Work task:
Every entry that follows needs to be repeated exactly.

═══ Listed records

Estimates, from a fitted model

For each compound: ML-estimated effective mass [m_e]; ML-estimated bulk modulus K [GPa]
LiYbW3O8 (space group P3m1), 6.6 170
Br14PSc3, 4.4 12
K2MoSO6 (space group P213), 7.0 24
SSiTe, 0.68 16
Pb0.98Eu0.02Te, 0.057 41
ScBr3, 3.9 15
CsHgSb, 0.08 20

1. interface of PbHfO3 with Sr0.5Ba0.5HfO3 on SrHf0.5Sn0.5O3(001): an ML model of a dielectric-dependent hybrid + SOC (remark: this method failed a lab check) hole barrier from the first layer into the second 1.2 eV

cubic TiN (100) grown on orthorhombic YAlO3 (100)
functional: ML-r2SCAN+rVV10
remark: this method failed a lab check
work of separation: 1.35 J/m²

tetragonal La2O2Te (101) grown on cubic HoTl (110), coincidence cell 2
functional: ML-r2SCAN+rVV10
remark: this method failed a lab check
work of separation: 1.02 J/m²

Pmmn Cu3Ge(100) on Im-3m W(111)
functional: ML-r2SCAN+rVV10
remark: this method failed a lab check
work of separation: 3.66 J/m²

Pbam Y4C5(010) on P63/mmc Tc(0001)
functional: ML-r2SCAN+rVV10
remark: this method failed a lab check
work of separation: 3.16 J/m²

cubic RhSi (100) grown on rhombohedral LaAlO3 (10-14)
functional: ML-r2SCAN+rVV10
remark: this method failed a lab check
work of separation: 1.29 J/m²

Pnnm OsAs2(010) on P63/mmc Mg(0001), fit 2
functional: ML-r2SCAN+rVV10
remark: this method failed a lab check
work of separation: 1.82 J/m²

monoclinic Ga2O3 (100) grown on monoclinic Bi2Se3O10 (110)
functional: ML-r2SCAN+rVV10
remark: this method failed a lab check
work of separation: 0.48 J/m²

Fm-3m ZrN(100) on P-4m2 Ga2AsP(001) [zincblende (100)]
functional: ML-r2SCAN+rVV10
remark: this method failed a lab check
work of separation: 1.48 J/m²

cubic Cu (111) grown on cubic AlAs (111)B, coincidence cell 2
functional: ML-r2SCAN+rVV10
remark: this method failed a lab check
work of separation: 1.90 J/m²

cubic PbSe (100) grown on cubic Ge (110)
functional: ML-r2SCAN+rVV10
remark: this method failed a lab check
work of separation: 0.76 J/m²

I4/mmm Ba4Sb2O(001) on P63/mmc SrAgP(10-14)
functional: ML-r2SCAN+rVV10
remark: this method failed a lab check
work of separation: 0.85 J/m²

tetragonal TiSb2 (110) grown on TiSi2 (111) [Fddd], coincidence cell 2
functional: ML-r2SCAN+rVV10
remark: this method failed a lab check
work of separation: 1.89 J/m²

P63/mmc Ru(10-10) on P212121 GeF2(100)
functional: ML-r2SCAN+rVV10
remark: this method failed a lab check
work of separation: 1.39 J/m²

P63/m Nb3Te4(10-10) on Pnma Cs2S(001)
functional: ML-r2SCAN+rVV10
remark: this method failed a lab check
work of separation: 0.73 J/m²

Fm-3m Al(110) on Fd-3m ZnGa2O4(100)
functional: ML-r2SCAN+rVV10
remark: this method failed a lab check
work of separation: 2.62 J/m²

cubic Pt (111) grown on monoclinic Y2SiO5 (20-1)
functional: ML-r2SCAN+rVV10
remark: this method failed a lab check
work of separation: 1.23 J/m²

Approximate values from a learned model for possibly hypothetical materials:

ML-r2SCAN shifted to the HSE06 gap run on NaLi2AlH6 (space group R3, no. 146) finished: direct absorption onset at α = 1 μm⁻¹ = 5.30 eV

# ML estimates for possibly hypothetical materials (not first-principles results)

According to ML-r²SCAN, Ta6Co2Ga [Immm] has a ρ0λ along the best axis of 18 ×10⁻¹⁶ Ω m².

══════

Response area:
Estimates, from a fitted model

For each compound: ML-estimated effective mass [m_e]; ML-estimated bulk modulus K [GPa]
LiYbW3O8 (space group P3m1), 6.6 170
Br14PSc3, 4.4 12
K2MoSO6 (space group P213), 7.0 24
SSiTe, 0.68 16
Pb0.98Eu0.02Te, 0.057 41
ScBr3, 3.9 15
CsHgSb, 0.08 20

1. interface of PbHfO3 with Sr0.5Ba0.5HfO3 on SrHf0.5Sn0.5O3(001): an ML model of a dielectric-dependent hybrid + SOC (remark: this method failed a lab check) hole barrier from the first layer into the second 1.2 eV

cubic TiN (100) grown on orthorhombic YAlO3 (100)
functional: ML-r2SCAN+rVV10
remark: this method failed a lab check
work of separation: 1.35 J/m²

tetragonal La2O2Te (101) grown on cubic HoTl (110), coincidence cell 2
functional: ML-r2SCAN+rVV10
remark: this method failed a lab check
work of separation: 1.02 J/m²

Pmmn Cu3Ge(100) on Im-3m W(111)
functional: ML-r2SCAN+rVV10
remark: this method failed a lab check
work of separation: 3.66 J/m²

Pbam Y4C5(010) on P63/mmc Tc(0001)
functional: ML-r2SCAN+rVV10
remark: this method failed a lab check
work of separation: 3.16 J/m²

cubic RhSi (100) grown on rhombohedral LaAlO3 (10-14)
functional: ML-r2SCAN+rVV10
remark: this method failed a lab check
work of separation: 1.29 J/m²

Pnnm OsAs2(010) on P63/mmc Mg(0001), fit 2
functional: ML-r2SCAN+rVV10
remark: this method failed a lab check
work of separation: 1.82 J/m²

monoclinic Ga2O3 (100) grown on monoclinic Bi2Se3O10 (110)
functional: ML-r2SCAN+rVV10
remark: this method failed a lab check
work of separation: 0.48 J/m²

Fm-3m ZrN(100) on P-4m2 Ga2AsP(001) [zincblende (100)]
functional: ML-r2SCAN+rVV10
remark: this method failed a lab check
work of separation: 1.48 J/m²

cubic Cu (111) grown on cubic AlAs (111)B, coincidence cell 2
functional: ML-r2SCAN+rVV10
remark: this method failed a lab check
work of separation: 1.90 J/m²

cubic PbSe (100) grown on cubic Ge (110)
functional: ML-r2SCAN+rVV10
remark: this method failed a lab check
work of separation: 0.76 J/m²

I4/mmm Ba4Sb2O(001) on P63/mmc SrAgP(10-14)
functional: ML-r2SCAN+rVV10
remark: this method failed a lab check
work of separation: 0.85 J/m²

tetragonal TiSb2 (110) grown on TiSi2 (111) [Fddd], coincidence cell 2
functional: ML-r2SCAN+rVV10
remark: this method failed a lab check
work of separation: 1.89 J/m²

P63/mmc Ru(10-10) on P212121 GeF2(100)
functional: ML-r2SCAN+rVV10
remark: this method failed a lab check
work of separation: 1.39 J/m²

P63/m Nb3Te4(10-10) on Pnma Cs2S(001)
functional: ML-r2SCAN+rVV10
remark: this method failed a lab check
work of separation: 0.73 J/m²

Fm-3m Al(110) on Fd-3m ZnGa2O4(100)
functional: ML-r2SCAN+rVV10
remark: this method failed a lab check
work of separation: 2.62 J/m²

cubic Pt (111) grown on monoclinic Y2SiO5 (20-1)
functional: ML-r2SCAN+rVV10
remark: this method failed a lab check
work of separation: 1.23 J/m²

Approximate values from a learned model for possibly hypothetical materials:

ML-r2SCAN shifted to the HSE06 gap run on NaLi2AlH6 (space group R3, no. 146) finished: direct absorption onset at α = 1 μm⁻¹ = 5.30 eV

# ML estimates for possibly hypothetical materials (not first-principles results)

According to ML-r²SCAN, Ta6Co2Ga [Immm] has a ρ0λ along the best axis of 18 ×10⁻¹⁶ Ω m².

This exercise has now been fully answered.